▶ EXERCISE DIRECTIONS: From first line to last, output the records below exactly.

[DATA RECORDS — start]

With B2GP-PLYP-D3(BJ)//ωB97X-D3(BJ), we obtain for the gas-phase dissociative ionization e⁻ + ScCl2(SH) → ScCl2⁺ + SH + 2 e⁻ (remark: not checked against measurements) an E_th (thermochemical, 0 K) of 11.12 eV.
With r²SCAN-D4//ωB97X-D3(BJ), we obtain for the gas-phase ion-pair formation e⁻ + NiCl → Ni⁺ + Cl⁻ + e⁻ (remark: not checked against measurements; the double hybrid and the other functionals disagree) an E_th (thermochemical, 0 K) of 8.51 eV.
Calculations on the gas-phase ion-pair formation e⁻ + BiF → Bi⁺ + F⁻ + e⁻ with ωB97M-V//ωB97X-D3(BJ) (remark: not checked against measurements; an atom's spin-orbit lowering may be too small) yield an E_th (thermochemical, 0 K) of 7.84 eV.
Calculations on the gas-phase dissociative electron attachment e⁻ + TaMe3 → TaMe2 + CH3⁻ with B2GP-PLYP-D3(BJ)//ωB97X-D3(BJ) (remark: not checked against measurements; a ground state's spin is unsure; spin-contaminated) yield an E_th (thermochemical, 0 K) of 3.16 eV.
With ωB97M-V//ωB97X-D3(BJ), we obtain for the gas-phase EI fragmentation AuCl(PH3) + e⁻ → [Au(PH3)]⁺ + Cl + 2e⁻ (remark: not checked against measurements) an E_th (thermochemical, 0 K) of 10.93 eV.
Calculations on dissociative ionization of gaseous SiF2 into SiF + F⁺ + 2 e⁻ by electron impact with PBE0-D3(BJ)//ωB97X-D3(BJ) (remark: not checked against measurements) yield an E_th (thermochemical, 0 K) of 23.82 eV.
With B2GP-PLYP-D3(BJ)//ωB97X-D3(BJ), we obtain for the gas-phase dissociative ionization e⁻ + SiH2(NSi2H6) → SiH2⁺ + NSi2H6 + 2 e⁻ (remark: not checked against measurements) an E_th (thermochemical, 0 K) of 12.77 eV.
With PBE0-D3(BJ)//ωB97X-D3(BJ), we obtain for the gas-phase dissociative electron attachment e⁻ + Hhfac → CF3C(OH)CC(O)CF3 + H⁻ (parent molecule: hexafluoroacetylacetone (enol)) (remark: not checked against measurements) an E_th (thermochemical, 0 K) of 4.36 eV.
Calculations on the gas-phase ion-pair formation e⁻ + Ir(EtCp)(C2H4) → Ir(EtCp)⁻ + C2H4⁺ + e⁻ with PBE0-D3(BJ)//ωB97X-D3(BJ) (remark: not checked against measurements) yield an E_th (thermochemical, 0 K) of 12.24 eV.
With B2GP-PLYP-D3(BJ)//ωB97X-D3(BJ), we obtain for the gas-phase ion-pair formation e⁻ + Ru(acac)2(CO) → Ru(acac)2⁻ + CO⁺ + e⁻ (acac: acetylacetonato) (remark: not checked against measurements) an E_th (thermochemical, 0 K) of 14.69 eV.
With B2GP-PLYP-D3(BJ)//ωB97X-D3(BJ), we obtain for the gas-phase dissociative electron attachment e⁻ + AlMe2I → AlMeI + CH3⁻ (remark: not checked against measurements) an E_th (thermochemical, 0 K) of 3.44 eV.
With B2GP-PLYP-D3(BJ)//ωB97X-D3(BJ), we obtain for the gas-phase EI fragmentation SiHFClI + e⁻ → [SiHFI]⁺ + Cl + 2e⁻ (remark: not checked against measurements) an E_th (thermochemical, 0 K) of 12.35 eV.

Computed values

crystal & system & method & remark & result \\
\hline
a-SiO2 (4.1 Si-CH3/nm²) & surface C atom (bonded to 3 H; 1.0 Å below the adsorbate-free surface's top heavy atom) beside reacted OH (bonded to the surface, from which CH3 came loose), adsorbate coverage of 0.69 per nm² & r²SCAN on r²SCAN+rVV10 geometries & one small patch, and a learned potential made the glass; other products may be lower & Bader charge of C (ground state) -0.17 e; local spin moment of C (ground state) 0.48 μB \\
bare Ru(0001) slab & C atom (bonded to 3 H and Si; one of 3 alike) of intact adsorbed SiMe3(OEt), adsorbate coverage of 0.99 per nm² & r²SCAN on r²SCAN+rVV10 geometries & at best metastable, as a reacted form is lower & Bader charge of C (ground state) -0.72 e; range of the initial-state C 1s shifts over the like atoms (highest less lowest) 0.37 eV \\
O(2×1)/Mo(110) with threefold-hollow adsorption at θ_O = 0.5 & C atom (in CO; bonded to O, and to 3 Mo of the surface) of reacted W(CO)6 (split into C5O5W (on Mo and O) and CO (on Mo)), adsorbate coverage of 0.89 per nm² & r²SCAN on r²SCAN+rVV10 geometries & other products may be lower & Bader charge of C (ground state) 0.61 e; Bader charge of C (with the core hole, counting its charge) -0.06 e; adsorbate's gain of Bader electrons with the core hole (which overstates the charge transfer) 1.13 \\
amorphous HfO2 bearing 6.7 OH groups per square nanometer & C atom (bonded to 3 H and Ga; one of 3 alike) of intact adsorbed GaMe3, adsorbate coverage of 0.84 per nm² & r²SCAN on r²SCAN+rVV10 geometries & one small patch, and a learned potential made the glass & Bader charge of C (ground state) -0.34 e; Bader charge of C (with the core hole, counting its charge) -1.19 e; adsorbate's gain of Bader electrons with the core hole (which overstates the charge transfer) 0.09; range of the initial-state C 1s shifts over the like atoms (highest less lowest) 0.15 eV \\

[DATA RECORDS — finish]

▶ RESPONSE TO THIS TASK:
With B2GP-PLYP-D3(BJ)//ωB97X-D3(BJ), we obtain for the gas-phase dissociative ionization e⁻ + ScCl2(SH) → ScCl2⁺ + SH + 2 e⁻ (remark: not checked against measurements) an E_th (thermochemical, 0 K) of 11.12 eV.
With r²SCAN-D4//ωB97X-D3(BJ), we obtain for the gas-phase ion-pair formation e⁻ + NiCl → Ni⁺ + Cl⁻ + e⁻ (remark: not checked against measurements; the double hybrid and the other functionals disagree) an E_th (thermochemical, 0 K) of 8.51 eV.
Calculations on the gas-phase ion-pair formation e⁻ + BiF → Bi⁺ + F⁻ + e⁻ with ωB97M-V//ωB97X-D3(BJ) (remark: not checked against measurements; an atom's spin-orbit lowering may be too small) yield an E_th (thermochemical, 0 K) of 7.84 eV.
Calculations on the gas-phase dissociative electron attachment e⁻ + TaMe3 → TaMe2 + CH3⁻ with B2GP-PLYP-D3(BJ)//ωB97X-D3(BJ) (remark: not checked against measurements; a ground state's spin is unsure; spin-contaminated) yield an E_th (thermochemical, 0 K) of 3.16 eV.
With ωB97M-V//ωB97X-D3(BJ), we obtain for the gas-phase EI fragmentation AuCl(PH3) + e⁻ → [Au(PH3)]⁺ + Cl + 2e⁻ (remark: not checked against measurements) an E_th (thermochemical, 0 K) of 10.93 eV.
Calculations on dissociative ionization of gaseous SiF2 into SiF + F⁺ + 2 e⁻ by electron impact with PBE0-D3(BJ)//ωB97X-D3(BJ) (remark: not checked against measurements) yield an E_th (thermochemical, 0 K) of 23.82 eV.
With B2GP-PLYP-D3(BJ)//ωB97X-D3(BJ), we obtain for the gas-phase dissociative ionization e⁻ + SiH2(NSi2H6) → SiH2⁺ + NSi2H6 + 2 e⁻ (remark: not checked against measurements) an E_th (thermochemical, 0 K) of 12.77 eV.
With PBE0-D3(BJ)//ωB97X-D3(BJ), we obtain for the gas-phase dissociative electron attachment e⁻ + Hhfac → CF3C(OH)CC(O)CF3 + H⁻ (parent molecule: hexafluoroacetylacetone (enol)) (remark: not checked against measurements) an E_th (thermochemical, 0 K) of 4.36 eV.
Calculations on the gas-phase ion-pair formation e⁻ + Ir(EtCp)(C2H4) → Ir(EtCp)⁻ + C2H4⁺ + e⁻ with PBE0-D3(BJ)//ωB97X-D3(BJ) (remark: not checked against measurements) yield an E_th (thermochemical, 0 K) of 12.24 eV.
With B2GP-PLYP-D3(BJ)//ωB97X-D3(BJ), we obtain for the gas-phase ion-pair formation e⁻ + Ru(acac)2(CO) → Ru(acac)2⁻ + CO⁺ + e⁻ (acac: acetylacetonato) (remark: not checked against measurements) an E_th (thermochemical, 0 K) of 14.69 eV.
With B2GP-PLYP-D3(BJ)//ωB97X-D3(BJ), we obtain for the gas-phase dissociative electron attachment e⁻ + AlMe2I → AlMeI + CH3⁻ (remark: not checked against measurements) an E_th (thermochemical, 0 K) of 3.44 eV.
With B2GP-PLYP-D3(BJ)//ωB97X-D3(BJ), we obtain for the gas-phase EI fragmentation SiHFClI + e⁻ → [SiHFI]⁺ + Cl + 2e⁻ (remark: not checked against measurements) an E_th (thermochemical, 0 K) of 12.35 eV.

Computed values

crystal & system & method & remark & result \\
\hline
a-SiO2 (4.1 Si-CH3/nm²) & surface C atom (bonded to 3 H; 1.0 Å below the adsorbate-free surface's top heavy atom) beside reacted OH (bonded to the surface, from which CH3 came loose), adsorbate coverage of 0.69 per nm² & r²SCAN on r²SCAN+rVV10 geometries & one small patch, and a learned potential made the glass; other products may be lower & Bader charge of C (ground state) -0.17 e; local spin moment of C (ground state) 0.48 μB \\
bare Ru(0001) slab & C atom (bonded to 3 H and Si; one of 3 alike) of intact adsorbed SiMe3(OEt), adsorbate coverage of 0.99 per nm² & r²SCAN on r²SCAN+rVV10 geometries & at best metastable, as a reacted form is lower & Bader charge of C (ground state) -0.72 e; range of the initial-state C 1s shifts over the like atoms (highest less lowest) 0.37 eV \\
O(2×1)/Mo(110) with threefold-hollow adsorption at θ_O = 0.5 & C atom (in CO; bonded to O, and to 3 Mo of the surface) of reacted W(CO)6 (split into C5O5W (on Mo and O) and CO (on Mo)), adsorbate coverage of 0.89 per nm² & r²SCAN on r²SCAN+rVV10 geometries & other products may be lower & Bader charge of C (ground state) 0.61 e; Bader charge of C (with the core hole, counting its charge) -0.06 e; adsorbate's gain of Bader electrons with the core hole (which overstates the charge transfer) 1.13 \\
amorphous HfO2 bearing 6.7 OH groups per square nanometer & C atom (bonded to 3 H and Ga; one of 3 alike) of intact adsorbed GaMe3, adsorbate coverage of 0.84 per nm² & r²SCAN on r²SCAN+rVV10 geometries & one small patch, and a learned potential made the glass & Bader charge of C (ground state) -0.34 e; Bader charge of C (with the core hole, counting its charge) -1.19 e; adsorbate's gain of Bader electrons with the core hole (which overstates the charge transfer) 0.09; range of the initial-state C 1s shifts over the like atoms (highest less lowest) 0.15 eV \\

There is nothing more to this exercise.